> ABOUT THIS TASK
Return, word for word, only the lines of the data below that lie between the line with "Answer: molecular adsorption" and the line with "A: The thermochemical", those two lines included.

> DATA PROVIDED
================================

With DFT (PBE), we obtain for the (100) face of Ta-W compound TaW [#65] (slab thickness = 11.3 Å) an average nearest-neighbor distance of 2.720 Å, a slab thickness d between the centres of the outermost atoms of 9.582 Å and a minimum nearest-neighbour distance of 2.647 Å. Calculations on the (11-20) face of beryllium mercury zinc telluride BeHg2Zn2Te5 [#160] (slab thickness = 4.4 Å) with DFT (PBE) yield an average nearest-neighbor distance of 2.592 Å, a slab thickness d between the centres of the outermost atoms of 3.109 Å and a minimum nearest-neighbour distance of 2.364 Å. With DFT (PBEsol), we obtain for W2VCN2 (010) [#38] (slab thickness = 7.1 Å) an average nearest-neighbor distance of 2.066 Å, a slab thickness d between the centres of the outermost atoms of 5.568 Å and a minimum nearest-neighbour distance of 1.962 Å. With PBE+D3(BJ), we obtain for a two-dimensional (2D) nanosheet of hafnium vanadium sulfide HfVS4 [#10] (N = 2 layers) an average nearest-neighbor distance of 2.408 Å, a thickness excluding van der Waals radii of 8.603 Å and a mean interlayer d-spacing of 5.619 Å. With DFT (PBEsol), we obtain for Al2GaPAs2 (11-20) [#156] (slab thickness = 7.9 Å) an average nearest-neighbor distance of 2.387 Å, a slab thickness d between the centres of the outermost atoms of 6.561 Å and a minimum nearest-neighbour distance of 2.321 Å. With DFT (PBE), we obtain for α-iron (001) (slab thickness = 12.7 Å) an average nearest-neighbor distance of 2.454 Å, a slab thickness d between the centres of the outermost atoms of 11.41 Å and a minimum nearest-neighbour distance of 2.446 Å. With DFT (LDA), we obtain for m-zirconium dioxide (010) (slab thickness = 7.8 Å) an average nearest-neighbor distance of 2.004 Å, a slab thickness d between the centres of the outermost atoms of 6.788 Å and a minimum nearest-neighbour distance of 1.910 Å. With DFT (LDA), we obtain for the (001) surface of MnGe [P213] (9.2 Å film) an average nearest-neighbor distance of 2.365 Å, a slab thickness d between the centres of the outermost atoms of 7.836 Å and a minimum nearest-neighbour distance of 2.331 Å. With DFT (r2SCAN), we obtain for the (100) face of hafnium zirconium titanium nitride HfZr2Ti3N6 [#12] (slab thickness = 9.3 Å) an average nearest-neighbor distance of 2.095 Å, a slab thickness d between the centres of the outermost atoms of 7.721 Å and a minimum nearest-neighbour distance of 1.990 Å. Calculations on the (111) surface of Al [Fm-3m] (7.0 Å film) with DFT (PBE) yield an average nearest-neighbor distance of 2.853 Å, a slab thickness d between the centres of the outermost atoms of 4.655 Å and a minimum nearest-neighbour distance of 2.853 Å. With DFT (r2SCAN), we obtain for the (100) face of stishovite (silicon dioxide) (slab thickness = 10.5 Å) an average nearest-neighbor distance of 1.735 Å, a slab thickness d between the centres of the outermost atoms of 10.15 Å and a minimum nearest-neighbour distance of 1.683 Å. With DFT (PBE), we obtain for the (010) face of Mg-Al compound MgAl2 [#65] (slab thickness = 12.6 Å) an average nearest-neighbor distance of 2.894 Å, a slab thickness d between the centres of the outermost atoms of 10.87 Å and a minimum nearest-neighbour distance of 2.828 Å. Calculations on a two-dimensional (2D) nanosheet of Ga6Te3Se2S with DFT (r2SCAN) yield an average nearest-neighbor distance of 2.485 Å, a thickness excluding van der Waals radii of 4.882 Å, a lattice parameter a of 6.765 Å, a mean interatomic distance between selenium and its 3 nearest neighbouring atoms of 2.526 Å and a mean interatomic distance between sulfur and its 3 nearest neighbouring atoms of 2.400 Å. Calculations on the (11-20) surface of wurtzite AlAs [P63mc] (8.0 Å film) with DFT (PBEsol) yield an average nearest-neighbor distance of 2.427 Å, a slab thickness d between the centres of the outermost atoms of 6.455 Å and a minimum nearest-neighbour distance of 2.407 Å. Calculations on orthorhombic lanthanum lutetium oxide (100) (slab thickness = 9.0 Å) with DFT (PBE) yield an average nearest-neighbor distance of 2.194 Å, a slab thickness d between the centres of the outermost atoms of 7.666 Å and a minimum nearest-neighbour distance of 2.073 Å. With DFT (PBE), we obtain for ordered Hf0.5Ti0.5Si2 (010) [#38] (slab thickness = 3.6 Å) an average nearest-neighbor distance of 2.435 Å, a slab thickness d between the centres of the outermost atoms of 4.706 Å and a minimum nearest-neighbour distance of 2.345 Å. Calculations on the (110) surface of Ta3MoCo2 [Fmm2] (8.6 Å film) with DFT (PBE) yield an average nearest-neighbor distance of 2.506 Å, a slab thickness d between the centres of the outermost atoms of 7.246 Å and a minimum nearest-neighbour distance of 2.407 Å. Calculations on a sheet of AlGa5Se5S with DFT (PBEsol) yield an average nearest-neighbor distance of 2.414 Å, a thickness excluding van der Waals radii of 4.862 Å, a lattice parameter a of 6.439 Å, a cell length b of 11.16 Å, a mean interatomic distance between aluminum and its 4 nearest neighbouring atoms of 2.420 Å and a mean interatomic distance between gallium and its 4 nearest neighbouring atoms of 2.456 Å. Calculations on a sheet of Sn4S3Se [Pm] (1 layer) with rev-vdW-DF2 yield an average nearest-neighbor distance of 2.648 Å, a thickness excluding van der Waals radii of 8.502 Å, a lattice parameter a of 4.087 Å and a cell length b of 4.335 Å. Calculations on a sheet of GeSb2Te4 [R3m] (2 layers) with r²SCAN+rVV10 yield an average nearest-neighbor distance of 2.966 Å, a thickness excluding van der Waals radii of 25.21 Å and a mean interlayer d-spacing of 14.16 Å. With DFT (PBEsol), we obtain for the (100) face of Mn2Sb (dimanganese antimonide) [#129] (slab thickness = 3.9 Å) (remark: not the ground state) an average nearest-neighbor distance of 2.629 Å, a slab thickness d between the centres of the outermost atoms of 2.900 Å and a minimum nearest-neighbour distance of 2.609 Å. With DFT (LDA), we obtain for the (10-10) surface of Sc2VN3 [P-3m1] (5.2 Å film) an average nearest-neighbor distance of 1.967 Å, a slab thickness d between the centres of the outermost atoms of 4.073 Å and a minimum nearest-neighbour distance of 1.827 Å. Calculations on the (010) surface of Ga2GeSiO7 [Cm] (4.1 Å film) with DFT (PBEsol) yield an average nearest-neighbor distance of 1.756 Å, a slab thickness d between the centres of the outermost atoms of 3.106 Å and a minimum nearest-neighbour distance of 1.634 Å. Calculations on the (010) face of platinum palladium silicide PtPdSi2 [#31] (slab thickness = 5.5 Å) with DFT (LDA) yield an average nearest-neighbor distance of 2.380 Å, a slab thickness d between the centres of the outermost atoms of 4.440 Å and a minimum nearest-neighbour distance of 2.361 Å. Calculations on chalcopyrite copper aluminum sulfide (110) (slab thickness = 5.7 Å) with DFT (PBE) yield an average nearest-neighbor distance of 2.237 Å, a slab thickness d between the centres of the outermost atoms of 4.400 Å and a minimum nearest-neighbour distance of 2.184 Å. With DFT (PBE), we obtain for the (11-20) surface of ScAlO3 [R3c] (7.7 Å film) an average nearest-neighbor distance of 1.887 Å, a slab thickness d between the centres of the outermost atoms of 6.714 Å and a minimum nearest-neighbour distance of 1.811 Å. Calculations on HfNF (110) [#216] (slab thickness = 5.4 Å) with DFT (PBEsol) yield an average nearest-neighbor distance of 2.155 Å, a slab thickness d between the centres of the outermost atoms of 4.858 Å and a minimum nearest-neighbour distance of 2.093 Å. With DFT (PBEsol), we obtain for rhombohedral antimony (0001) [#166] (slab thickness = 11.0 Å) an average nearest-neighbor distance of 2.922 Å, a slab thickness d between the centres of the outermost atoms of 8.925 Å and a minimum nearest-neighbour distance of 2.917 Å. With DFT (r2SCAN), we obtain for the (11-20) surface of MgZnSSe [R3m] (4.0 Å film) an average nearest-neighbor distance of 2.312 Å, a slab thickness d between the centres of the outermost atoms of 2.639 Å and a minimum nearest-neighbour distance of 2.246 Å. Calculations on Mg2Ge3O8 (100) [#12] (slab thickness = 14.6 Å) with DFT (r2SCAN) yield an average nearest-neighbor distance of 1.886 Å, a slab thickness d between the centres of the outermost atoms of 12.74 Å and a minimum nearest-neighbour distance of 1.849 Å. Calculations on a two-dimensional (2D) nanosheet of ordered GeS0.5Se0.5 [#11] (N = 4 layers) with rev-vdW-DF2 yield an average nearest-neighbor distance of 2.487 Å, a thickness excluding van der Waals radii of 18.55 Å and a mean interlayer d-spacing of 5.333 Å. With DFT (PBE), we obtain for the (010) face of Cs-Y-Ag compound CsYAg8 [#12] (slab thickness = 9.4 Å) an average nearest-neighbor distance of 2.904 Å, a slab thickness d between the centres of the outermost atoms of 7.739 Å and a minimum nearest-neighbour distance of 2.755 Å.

================================

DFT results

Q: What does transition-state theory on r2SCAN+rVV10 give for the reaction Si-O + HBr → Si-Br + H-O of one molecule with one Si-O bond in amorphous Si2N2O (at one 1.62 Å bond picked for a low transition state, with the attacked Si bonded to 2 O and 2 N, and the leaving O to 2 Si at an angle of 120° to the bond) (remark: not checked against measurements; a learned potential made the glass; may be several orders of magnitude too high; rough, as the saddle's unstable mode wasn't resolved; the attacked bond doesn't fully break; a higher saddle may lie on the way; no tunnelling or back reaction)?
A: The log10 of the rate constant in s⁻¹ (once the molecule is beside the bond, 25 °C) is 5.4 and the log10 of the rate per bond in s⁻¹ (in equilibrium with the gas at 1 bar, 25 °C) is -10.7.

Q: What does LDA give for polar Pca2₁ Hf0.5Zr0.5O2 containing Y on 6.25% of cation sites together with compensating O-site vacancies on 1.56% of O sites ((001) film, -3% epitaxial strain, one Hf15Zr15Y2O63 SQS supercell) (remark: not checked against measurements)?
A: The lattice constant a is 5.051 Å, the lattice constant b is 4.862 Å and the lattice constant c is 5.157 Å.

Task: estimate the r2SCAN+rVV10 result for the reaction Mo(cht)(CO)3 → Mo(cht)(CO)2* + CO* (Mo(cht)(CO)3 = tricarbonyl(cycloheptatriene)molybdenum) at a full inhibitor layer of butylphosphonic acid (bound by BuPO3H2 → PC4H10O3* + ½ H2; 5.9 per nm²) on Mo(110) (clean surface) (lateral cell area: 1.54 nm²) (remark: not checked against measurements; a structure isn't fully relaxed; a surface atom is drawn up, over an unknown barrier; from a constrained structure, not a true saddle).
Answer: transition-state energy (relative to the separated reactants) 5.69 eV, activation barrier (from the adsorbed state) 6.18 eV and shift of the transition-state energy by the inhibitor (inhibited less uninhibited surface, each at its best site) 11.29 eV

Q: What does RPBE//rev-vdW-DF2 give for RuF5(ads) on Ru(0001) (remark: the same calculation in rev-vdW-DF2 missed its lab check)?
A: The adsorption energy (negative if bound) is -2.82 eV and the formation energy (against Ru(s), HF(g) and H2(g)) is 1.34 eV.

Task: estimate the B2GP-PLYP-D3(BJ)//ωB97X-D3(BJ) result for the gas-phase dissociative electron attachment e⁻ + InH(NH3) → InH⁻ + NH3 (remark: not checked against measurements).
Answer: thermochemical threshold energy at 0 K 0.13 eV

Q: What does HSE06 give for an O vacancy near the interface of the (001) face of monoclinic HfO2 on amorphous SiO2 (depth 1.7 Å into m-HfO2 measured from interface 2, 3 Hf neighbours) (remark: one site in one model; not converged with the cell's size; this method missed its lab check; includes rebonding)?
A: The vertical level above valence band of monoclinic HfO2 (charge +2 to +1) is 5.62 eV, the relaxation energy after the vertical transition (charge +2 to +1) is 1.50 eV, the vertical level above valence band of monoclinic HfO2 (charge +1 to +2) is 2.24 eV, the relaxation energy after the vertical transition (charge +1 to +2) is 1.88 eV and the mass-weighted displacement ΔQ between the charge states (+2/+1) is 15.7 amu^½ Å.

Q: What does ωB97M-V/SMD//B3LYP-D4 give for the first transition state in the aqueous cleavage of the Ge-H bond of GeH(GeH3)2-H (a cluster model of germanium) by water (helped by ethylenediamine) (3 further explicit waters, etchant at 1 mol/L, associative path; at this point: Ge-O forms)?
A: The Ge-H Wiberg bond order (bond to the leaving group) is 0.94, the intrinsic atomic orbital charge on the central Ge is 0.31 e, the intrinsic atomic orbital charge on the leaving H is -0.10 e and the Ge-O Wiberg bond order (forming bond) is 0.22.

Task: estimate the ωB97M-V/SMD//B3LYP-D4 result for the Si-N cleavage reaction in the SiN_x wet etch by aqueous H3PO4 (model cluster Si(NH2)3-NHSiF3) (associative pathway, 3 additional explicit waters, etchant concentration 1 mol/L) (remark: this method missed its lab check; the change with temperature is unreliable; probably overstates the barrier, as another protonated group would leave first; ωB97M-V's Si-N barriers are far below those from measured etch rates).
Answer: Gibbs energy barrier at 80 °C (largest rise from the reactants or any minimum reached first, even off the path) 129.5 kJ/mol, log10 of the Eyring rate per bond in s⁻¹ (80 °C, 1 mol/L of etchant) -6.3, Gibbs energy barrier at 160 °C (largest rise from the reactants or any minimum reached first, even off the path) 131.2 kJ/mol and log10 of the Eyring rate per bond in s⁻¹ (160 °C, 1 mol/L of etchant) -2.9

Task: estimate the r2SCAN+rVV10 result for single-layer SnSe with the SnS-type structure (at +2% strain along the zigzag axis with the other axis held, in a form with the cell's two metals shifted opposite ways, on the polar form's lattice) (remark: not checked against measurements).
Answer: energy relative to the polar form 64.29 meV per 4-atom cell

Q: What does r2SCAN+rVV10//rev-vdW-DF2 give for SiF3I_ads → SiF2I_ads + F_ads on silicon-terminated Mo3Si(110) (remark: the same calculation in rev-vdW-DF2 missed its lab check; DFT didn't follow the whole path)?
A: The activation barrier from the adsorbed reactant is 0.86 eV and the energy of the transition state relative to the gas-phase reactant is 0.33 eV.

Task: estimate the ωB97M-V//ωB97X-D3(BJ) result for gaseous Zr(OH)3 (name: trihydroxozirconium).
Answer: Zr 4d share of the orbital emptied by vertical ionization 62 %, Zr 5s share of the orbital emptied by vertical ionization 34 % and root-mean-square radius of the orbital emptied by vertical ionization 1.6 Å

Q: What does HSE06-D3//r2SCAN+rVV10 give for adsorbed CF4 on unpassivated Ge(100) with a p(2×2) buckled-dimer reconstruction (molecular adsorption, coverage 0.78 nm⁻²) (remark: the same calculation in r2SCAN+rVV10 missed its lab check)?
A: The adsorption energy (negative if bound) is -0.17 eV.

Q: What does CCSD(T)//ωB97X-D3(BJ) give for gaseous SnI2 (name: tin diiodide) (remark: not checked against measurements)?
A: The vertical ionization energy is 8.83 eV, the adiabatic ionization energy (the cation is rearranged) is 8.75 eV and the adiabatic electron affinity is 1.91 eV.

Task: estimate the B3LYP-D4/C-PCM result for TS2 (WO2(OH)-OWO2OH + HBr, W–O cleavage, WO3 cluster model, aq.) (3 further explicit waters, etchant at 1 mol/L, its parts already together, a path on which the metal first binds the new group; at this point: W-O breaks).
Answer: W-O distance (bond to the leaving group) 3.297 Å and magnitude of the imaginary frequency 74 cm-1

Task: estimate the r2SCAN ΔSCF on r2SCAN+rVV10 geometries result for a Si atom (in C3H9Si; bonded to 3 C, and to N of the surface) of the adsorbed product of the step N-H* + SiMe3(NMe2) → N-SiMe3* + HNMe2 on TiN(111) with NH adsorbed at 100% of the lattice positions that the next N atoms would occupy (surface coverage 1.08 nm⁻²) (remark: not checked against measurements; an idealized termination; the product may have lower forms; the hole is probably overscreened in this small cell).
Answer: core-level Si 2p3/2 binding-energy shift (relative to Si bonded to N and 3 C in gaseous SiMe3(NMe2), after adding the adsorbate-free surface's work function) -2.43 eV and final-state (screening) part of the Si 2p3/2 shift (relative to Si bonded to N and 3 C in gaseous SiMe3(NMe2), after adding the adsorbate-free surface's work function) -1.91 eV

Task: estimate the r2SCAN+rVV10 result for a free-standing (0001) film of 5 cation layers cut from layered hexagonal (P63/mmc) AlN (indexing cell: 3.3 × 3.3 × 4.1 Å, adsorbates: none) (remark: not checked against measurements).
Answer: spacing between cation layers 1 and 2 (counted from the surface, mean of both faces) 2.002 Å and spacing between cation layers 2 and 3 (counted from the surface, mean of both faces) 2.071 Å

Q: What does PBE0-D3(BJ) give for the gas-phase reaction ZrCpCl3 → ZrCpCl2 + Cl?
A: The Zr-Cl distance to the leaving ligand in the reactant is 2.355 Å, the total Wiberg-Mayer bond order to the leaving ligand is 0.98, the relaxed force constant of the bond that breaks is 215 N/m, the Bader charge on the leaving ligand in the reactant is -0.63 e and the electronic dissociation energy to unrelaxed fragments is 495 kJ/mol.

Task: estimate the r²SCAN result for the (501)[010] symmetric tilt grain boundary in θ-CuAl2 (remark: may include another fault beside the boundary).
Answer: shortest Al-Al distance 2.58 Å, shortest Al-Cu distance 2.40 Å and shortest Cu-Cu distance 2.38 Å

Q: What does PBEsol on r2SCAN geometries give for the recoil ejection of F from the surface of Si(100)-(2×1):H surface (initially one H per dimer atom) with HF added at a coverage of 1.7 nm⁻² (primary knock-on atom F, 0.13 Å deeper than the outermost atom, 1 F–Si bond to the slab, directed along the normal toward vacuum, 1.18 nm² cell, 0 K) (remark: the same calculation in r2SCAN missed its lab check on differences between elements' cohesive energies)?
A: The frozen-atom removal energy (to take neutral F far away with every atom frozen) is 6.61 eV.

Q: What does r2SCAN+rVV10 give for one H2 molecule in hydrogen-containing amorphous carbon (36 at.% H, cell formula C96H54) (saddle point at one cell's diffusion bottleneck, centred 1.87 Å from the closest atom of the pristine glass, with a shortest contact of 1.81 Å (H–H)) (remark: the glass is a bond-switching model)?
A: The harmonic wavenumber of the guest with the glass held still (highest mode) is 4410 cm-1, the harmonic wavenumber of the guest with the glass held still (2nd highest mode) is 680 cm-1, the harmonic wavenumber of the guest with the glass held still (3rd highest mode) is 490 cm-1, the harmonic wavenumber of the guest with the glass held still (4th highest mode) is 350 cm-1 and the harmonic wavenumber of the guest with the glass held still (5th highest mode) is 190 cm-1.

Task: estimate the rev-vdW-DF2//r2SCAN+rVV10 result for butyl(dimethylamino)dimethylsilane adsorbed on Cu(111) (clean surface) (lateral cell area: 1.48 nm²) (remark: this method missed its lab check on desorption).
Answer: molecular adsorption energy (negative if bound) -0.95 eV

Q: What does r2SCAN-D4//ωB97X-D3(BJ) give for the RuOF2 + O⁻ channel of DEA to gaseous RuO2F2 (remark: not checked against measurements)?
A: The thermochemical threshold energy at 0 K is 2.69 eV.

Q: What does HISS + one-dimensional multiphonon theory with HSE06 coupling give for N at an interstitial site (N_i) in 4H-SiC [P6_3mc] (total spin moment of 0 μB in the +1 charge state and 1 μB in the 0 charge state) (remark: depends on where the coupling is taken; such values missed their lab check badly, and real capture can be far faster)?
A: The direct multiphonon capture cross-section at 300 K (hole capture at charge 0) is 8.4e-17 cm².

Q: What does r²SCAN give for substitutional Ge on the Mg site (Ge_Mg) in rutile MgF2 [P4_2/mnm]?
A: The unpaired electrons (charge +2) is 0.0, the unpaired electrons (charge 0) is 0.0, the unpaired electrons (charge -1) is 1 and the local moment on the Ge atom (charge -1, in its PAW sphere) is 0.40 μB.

================================

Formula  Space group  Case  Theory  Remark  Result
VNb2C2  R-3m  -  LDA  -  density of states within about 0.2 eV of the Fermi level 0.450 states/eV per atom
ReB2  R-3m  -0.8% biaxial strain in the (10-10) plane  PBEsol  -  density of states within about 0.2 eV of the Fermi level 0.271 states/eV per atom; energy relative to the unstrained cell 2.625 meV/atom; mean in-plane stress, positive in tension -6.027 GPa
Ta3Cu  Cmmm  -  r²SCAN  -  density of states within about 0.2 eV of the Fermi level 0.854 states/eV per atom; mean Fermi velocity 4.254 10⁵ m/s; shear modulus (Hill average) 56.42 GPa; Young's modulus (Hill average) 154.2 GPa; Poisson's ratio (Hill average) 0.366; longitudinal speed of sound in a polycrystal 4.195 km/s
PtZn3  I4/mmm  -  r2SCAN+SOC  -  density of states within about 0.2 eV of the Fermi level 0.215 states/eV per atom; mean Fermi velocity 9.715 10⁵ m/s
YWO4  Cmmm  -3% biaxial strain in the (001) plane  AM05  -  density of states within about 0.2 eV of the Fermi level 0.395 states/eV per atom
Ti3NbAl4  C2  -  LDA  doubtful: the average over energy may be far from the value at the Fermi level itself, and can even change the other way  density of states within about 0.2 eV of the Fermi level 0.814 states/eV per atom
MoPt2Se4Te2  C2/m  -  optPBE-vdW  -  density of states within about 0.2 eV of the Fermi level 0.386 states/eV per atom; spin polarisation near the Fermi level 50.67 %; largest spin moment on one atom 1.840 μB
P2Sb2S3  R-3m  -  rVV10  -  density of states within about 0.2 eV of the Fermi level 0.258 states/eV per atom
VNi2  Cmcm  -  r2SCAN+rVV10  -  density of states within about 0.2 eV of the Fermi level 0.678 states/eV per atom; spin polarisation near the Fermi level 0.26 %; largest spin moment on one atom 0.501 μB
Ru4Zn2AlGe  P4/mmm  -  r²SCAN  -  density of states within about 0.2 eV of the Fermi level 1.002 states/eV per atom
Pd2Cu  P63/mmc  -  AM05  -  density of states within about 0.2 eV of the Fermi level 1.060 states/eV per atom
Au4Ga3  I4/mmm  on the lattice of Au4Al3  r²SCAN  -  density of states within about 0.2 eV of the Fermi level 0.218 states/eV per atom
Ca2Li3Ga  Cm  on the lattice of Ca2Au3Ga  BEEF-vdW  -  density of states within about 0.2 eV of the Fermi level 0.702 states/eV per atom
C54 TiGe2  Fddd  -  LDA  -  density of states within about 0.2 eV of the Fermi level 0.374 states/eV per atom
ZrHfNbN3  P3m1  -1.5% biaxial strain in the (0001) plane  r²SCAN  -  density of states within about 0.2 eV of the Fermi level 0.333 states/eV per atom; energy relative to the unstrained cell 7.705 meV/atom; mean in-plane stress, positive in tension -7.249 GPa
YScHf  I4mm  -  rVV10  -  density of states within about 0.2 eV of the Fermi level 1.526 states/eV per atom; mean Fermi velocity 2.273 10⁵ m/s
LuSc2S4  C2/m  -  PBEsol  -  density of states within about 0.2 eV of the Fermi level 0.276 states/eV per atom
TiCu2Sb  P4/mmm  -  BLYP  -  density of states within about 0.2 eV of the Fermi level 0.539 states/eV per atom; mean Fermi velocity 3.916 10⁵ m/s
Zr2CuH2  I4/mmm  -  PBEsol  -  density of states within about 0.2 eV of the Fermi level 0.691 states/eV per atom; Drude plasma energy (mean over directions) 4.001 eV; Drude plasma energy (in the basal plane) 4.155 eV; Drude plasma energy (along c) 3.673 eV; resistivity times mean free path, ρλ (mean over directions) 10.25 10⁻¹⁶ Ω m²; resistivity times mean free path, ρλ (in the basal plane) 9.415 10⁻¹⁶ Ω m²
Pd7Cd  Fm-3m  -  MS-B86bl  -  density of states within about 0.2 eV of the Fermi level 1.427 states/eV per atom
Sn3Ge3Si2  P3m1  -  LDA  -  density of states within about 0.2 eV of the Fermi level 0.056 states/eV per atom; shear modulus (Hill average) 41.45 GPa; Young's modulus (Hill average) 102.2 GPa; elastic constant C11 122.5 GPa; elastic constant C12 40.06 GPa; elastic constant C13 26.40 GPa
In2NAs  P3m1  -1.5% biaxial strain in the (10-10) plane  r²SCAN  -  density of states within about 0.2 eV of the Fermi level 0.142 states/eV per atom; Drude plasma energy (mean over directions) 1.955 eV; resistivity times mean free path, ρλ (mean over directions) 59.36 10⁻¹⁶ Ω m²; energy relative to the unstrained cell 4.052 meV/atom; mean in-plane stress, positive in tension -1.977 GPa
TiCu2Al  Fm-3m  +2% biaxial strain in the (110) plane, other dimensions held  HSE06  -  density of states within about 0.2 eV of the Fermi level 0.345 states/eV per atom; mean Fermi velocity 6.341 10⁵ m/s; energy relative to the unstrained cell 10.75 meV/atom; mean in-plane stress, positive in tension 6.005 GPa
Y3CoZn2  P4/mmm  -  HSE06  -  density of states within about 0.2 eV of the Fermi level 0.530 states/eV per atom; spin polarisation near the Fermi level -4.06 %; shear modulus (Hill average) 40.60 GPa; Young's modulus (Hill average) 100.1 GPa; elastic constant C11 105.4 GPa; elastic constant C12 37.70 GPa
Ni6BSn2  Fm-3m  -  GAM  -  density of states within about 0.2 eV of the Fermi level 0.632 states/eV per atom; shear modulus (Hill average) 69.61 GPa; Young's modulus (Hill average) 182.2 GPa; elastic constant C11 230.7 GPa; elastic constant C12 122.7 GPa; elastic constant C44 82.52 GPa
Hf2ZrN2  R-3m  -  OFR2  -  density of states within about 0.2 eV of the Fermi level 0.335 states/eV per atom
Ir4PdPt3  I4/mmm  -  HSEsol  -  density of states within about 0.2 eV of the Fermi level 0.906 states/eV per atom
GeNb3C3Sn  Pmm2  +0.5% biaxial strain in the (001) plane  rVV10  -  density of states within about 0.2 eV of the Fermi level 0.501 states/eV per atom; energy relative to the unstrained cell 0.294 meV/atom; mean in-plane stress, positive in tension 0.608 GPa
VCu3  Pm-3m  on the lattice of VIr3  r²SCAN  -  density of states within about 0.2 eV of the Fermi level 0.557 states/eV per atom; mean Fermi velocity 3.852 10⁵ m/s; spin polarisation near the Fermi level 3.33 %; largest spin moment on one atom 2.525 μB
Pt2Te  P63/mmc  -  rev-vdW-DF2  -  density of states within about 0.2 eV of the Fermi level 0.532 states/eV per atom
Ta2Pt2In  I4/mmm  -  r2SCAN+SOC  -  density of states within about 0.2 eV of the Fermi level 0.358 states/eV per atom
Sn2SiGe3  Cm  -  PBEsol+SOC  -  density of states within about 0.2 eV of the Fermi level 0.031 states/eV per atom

================================

> OUTPUT OF THE EXERCISE
Answer: molecular adsorption energy (negative if bound) -0.95 eV

Q: What does r2SCAN-D4//ωB97X-D3(BJ) give for the RuOF2 + O⁻ channel of DEA to gaseous RuO2F2 (remark: not checked against measurements)?
A: The thermochemical threshold energy at 0 K is 2.69 eV.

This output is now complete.